- Required action -
Set down, character for character, everything in the records below from the line holding "Si -1.934 -3.879 4.072" down to the line holding "Si -5.832 -5.881 8.216", and no other line.

- Exercise materials -
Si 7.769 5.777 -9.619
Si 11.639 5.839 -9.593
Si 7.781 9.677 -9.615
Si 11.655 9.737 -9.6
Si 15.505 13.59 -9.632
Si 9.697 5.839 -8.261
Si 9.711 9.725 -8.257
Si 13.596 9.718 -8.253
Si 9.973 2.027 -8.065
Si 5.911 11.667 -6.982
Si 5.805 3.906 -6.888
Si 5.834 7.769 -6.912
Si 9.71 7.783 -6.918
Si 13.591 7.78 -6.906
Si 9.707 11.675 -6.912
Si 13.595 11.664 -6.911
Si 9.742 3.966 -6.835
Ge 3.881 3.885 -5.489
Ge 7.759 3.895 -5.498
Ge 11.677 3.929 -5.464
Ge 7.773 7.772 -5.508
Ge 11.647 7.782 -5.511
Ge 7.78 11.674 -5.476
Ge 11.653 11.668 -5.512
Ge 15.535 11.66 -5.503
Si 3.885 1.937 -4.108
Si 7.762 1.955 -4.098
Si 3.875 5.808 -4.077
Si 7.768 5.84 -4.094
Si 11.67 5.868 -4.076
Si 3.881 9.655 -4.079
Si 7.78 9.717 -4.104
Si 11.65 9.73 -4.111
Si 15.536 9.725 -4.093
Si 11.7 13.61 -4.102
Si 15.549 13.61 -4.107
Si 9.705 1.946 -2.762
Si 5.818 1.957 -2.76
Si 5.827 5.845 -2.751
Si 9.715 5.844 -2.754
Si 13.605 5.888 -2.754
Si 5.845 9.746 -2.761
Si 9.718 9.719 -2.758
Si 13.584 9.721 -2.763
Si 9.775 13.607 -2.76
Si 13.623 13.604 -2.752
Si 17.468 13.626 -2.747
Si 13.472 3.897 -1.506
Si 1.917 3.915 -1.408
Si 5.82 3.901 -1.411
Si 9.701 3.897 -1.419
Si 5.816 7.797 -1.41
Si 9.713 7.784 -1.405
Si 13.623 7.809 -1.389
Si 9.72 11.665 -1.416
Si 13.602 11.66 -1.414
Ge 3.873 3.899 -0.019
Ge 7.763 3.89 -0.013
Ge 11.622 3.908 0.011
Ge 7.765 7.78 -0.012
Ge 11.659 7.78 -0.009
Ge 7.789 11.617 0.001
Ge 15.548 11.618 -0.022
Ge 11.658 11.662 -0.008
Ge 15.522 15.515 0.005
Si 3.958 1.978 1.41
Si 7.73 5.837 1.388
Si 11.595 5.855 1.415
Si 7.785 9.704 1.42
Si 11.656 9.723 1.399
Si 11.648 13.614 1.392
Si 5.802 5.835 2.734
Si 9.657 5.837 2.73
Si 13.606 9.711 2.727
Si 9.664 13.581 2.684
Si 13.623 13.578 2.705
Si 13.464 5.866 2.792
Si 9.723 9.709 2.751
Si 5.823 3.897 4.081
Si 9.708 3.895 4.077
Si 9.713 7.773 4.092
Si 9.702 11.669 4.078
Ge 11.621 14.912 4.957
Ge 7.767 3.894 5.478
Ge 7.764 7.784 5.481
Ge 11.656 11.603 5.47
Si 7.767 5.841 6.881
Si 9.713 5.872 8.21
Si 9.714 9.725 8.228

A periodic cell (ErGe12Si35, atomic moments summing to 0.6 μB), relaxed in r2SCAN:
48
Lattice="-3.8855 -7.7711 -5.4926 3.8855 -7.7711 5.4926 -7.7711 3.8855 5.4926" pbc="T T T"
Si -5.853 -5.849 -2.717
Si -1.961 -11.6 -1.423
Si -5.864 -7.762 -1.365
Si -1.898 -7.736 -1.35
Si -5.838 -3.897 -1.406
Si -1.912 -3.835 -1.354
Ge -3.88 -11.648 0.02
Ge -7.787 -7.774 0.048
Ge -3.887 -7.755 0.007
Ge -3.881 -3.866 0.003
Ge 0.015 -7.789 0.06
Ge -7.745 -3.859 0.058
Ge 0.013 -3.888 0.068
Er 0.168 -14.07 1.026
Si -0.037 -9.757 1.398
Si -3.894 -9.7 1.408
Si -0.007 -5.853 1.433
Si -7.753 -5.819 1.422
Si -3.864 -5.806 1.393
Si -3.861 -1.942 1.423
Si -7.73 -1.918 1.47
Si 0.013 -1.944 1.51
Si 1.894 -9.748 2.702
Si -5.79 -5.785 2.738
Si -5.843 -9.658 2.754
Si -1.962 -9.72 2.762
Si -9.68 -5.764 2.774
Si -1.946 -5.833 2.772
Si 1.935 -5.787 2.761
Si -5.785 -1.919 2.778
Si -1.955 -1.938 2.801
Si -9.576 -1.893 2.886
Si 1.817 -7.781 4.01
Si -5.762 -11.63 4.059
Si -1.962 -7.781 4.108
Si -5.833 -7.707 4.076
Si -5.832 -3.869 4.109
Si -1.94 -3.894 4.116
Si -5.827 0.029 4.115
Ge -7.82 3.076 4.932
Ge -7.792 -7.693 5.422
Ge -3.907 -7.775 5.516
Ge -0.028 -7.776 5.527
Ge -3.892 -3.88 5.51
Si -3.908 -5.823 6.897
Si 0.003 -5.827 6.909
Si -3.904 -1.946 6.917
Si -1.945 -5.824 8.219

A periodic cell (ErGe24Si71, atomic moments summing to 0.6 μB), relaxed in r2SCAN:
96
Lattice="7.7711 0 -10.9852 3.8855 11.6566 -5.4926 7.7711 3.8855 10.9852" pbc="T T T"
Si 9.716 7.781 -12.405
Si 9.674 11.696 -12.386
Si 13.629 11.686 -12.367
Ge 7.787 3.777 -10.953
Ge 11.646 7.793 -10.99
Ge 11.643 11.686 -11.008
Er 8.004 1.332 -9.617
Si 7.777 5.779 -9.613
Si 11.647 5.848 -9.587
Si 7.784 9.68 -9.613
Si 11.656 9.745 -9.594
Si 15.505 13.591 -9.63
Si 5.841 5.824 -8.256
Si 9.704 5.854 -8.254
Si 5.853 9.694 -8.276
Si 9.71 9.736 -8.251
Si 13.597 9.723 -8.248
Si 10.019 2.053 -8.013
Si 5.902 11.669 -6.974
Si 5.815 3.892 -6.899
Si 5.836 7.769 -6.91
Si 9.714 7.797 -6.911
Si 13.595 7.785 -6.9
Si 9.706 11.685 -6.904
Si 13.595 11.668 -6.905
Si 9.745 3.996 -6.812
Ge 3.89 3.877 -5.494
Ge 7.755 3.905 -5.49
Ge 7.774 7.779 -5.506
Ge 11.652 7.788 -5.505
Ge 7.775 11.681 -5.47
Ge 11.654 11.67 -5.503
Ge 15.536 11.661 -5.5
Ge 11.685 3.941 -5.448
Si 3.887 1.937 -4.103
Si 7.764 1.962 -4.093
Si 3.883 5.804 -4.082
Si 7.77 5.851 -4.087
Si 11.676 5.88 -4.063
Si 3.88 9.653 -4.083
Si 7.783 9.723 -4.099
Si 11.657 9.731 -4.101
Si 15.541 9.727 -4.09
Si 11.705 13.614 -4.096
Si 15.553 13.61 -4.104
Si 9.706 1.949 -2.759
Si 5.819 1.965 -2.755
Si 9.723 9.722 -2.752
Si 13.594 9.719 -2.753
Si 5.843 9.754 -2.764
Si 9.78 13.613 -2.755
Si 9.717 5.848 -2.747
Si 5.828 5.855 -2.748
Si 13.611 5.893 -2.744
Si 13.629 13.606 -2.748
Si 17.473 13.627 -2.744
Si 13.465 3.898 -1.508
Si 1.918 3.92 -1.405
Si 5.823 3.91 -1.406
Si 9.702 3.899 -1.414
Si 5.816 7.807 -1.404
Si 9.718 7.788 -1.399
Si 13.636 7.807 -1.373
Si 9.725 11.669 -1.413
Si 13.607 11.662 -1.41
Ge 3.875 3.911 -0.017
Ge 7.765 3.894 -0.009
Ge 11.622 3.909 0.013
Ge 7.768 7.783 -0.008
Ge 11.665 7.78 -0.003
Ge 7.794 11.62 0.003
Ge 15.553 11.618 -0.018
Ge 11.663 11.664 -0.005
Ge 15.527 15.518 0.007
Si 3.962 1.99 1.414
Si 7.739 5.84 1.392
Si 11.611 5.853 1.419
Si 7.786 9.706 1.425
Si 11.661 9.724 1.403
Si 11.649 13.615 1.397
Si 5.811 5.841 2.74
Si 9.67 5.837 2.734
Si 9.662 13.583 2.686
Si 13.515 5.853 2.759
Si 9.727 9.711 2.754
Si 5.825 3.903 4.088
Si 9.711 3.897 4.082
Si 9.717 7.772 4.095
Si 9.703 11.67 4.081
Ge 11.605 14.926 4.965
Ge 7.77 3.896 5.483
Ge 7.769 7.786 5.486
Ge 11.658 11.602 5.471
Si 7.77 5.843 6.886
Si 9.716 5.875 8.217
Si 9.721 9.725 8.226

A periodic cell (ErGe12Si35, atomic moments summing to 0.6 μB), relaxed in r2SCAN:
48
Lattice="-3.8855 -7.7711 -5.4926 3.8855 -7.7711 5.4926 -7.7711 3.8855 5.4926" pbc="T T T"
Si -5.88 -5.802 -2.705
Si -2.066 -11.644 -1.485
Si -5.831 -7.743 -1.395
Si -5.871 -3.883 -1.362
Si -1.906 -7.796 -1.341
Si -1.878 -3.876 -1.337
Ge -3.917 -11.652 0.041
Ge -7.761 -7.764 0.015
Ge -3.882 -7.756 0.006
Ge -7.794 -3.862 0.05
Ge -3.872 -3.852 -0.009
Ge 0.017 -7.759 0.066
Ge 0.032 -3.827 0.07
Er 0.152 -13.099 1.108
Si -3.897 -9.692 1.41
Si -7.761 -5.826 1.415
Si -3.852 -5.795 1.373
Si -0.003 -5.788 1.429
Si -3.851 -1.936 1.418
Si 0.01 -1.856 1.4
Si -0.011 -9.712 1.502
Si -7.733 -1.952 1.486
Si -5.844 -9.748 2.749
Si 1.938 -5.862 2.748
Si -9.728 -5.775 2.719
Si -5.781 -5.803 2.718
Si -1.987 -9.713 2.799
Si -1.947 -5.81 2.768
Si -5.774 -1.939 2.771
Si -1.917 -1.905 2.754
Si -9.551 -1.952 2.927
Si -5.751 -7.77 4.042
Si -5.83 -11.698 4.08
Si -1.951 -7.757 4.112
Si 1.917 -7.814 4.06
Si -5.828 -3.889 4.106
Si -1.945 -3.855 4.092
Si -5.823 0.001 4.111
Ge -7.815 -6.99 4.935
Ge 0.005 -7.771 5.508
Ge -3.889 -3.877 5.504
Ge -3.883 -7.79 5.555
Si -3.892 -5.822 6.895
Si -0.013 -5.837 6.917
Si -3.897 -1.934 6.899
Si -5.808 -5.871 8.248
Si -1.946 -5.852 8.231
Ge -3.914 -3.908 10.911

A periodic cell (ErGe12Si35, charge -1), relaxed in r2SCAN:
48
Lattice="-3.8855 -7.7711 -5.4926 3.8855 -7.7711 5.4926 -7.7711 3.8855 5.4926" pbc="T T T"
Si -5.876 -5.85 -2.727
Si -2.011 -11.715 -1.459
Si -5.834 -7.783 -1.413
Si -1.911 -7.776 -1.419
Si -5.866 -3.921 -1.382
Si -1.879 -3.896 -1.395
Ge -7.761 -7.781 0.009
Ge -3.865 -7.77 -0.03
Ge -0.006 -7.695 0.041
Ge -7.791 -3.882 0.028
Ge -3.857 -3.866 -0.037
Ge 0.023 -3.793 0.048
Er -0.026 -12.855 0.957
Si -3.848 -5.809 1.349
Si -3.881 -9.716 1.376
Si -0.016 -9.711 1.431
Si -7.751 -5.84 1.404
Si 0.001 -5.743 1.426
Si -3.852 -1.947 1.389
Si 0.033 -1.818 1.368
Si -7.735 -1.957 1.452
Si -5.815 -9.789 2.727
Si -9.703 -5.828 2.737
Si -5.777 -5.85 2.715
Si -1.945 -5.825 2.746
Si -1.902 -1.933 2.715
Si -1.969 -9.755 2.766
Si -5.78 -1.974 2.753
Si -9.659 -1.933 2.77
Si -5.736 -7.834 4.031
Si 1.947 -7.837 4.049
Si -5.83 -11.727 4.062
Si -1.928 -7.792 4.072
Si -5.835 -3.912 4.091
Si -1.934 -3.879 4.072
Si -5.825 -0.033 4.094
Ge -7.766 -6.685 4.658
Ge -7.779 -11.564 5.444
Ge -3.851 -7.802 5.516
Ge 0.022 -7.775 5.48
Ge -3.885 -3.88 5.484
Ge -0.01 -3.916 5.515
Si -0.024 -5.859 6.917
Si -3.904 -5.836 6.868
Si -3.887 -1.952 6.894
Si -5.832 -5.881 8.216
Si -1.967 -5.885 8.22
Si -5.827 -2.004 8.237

- Reply -
Si -1.934 -3.879 4.072
Si -5.825 -0.033 4.094
Ge -7.766 -6.685 4.658
Ge -7.779 -11.564 5.444
Ge -3.851 -7.802 5.516
Ge 0.022 -7.775 5.48
Ge -3.885 -3.88 5.484
Ge -0.01 -3.916 5.515
Si -0.024 -5.859 6.917
Si -3.904 -5.836 6.868
Si -3.887 -1.952 6.894
Si -5.832 -5.881 8.216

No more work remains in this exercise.